● **Your goal**
Below are the records. Retype exactly the lines between the lines holding "of the lowest-lying" and "spin polarization Pj", inclusive.

● **Given entries**
--------------------

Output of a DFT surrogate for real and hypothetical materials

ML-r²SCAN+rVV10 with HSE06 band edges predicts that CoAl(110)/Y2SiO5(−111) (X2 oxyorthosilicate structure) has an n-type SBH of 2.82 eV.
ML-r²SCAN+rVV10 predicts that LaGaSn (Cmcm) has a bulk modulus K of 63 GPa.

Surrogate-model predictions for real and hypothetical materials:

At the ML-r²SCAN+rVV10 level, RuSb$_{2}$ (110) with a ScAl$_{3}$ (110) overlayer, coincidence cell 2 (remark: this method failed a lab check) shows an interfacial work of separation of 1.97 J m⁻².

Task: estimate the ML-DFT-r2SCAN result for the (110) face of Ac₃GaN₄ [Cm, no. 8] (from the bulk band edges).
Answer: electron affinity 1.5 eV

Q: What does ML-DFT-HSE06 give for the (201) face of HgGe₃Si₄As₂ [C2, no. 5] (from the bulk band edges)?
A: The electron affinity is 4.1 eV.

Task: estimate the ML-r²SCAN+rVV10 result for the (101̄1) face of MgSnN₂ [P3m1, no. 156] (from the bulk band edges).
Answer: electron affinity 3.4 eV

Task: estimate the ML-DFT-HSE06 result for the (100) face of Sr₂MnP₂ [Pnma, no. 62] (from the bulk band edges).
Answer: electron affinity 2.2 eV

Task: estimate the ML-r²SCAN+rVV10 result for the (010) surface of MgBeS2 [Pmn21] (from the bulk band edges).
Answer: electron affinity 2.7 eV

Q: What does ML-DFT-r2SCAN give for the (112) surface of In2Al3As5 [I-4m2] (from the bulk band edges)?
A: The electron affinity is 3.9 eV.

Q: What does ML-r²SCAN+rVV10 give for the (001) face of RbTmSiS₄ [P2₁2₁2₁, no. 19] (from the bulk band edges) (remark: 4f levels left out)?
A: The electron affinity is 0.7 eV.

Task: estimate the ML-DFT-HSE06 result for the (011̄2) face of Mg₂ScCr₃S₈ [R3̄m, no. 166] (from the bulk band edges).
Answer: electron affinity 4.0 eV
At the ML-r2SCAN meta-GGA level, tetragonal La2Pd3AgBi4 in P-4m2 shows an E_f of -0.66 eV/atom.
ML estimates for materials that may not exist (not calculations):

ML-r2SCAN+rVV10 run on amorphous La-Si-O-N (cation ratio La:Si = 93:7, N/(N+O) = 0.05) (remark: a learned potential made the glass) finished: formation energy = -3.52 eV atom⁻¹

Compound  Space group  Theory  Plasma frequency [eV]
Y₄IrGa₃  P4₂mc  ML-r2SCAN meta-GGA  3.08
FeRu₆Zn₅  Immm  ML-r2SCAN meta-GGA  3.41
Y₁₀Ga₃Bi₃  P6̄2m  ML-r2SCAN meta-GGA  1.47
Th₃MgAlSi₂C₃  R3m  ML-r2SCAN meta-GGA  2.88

--------------------

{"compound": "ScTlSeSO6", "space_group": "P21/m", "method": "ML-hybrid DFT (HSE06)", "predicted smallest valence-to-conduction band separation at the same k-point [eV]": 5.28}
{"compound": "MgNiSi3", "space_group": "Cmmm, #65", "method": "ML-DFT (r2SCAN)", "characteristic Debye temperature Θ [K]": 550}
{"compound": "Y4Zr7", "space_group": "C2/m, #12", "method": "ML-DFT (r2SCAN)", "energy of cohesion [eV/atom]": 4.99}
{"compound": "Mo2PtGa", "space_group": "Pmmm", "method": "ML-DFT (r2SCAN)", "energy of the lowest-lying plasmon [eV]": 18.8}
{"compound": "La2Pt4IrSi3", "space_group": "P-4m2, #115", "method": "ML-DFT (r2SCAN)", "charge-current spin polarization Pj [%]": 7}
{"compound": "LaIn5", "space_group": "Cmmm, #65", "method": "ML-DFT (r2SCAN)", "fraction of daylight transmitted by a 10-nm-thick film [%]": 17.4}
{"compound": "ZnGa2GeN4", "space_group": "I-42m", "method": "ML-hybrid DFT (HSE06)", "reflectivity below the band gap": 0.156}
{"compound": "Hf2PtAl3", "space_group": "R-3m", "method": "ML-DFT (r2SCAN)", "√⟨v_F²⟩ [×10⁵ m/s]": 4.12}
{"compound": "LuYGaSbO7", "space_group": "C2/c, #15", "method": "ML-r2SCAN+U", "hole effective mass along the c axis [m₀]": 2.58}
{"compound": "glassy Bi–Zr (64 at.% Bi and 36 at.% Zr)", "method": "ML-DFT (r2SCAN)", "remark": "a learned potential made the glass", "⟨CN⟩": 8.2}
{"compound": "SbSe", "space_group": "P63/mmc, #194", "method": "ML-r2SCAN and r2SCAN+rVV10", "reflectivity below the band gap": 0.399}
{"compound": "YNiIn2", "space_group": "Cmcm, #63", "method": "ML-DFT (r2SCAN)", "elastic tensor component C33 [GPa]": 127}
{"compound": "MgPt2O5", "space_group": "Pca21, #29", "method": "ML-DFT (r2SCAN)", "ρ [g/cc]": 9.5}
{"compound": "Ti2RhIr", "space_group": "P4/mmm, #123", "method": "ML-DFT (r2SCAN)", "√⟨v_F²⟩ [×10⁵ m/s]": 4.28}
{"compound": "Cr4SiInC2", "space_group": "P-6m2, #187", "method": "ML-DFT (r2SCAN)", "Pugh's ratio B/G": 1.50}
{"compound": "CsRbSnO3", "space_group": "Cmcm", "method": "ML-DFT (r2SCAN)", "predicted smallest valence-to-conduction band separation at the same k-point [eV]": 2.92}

--------------------

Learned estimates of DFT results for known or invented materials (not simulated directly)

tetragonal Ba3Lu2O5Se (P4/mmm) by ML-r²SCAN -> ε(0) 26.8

--------------------

● **Answer space**
{"compound": "Mo2PtGa", "space_group": "Pmmm", "method": "ML-DFT (r2SCAN)", "energy of the lowest-lying plasmon [eV]": 18.8}
{"compound": "La2Pt4IrSi3", "space_group": "P-4m2, #115", "method": "ML-DFT (r2SCAN)", "charge-current spin polarization Pj [%]": 7}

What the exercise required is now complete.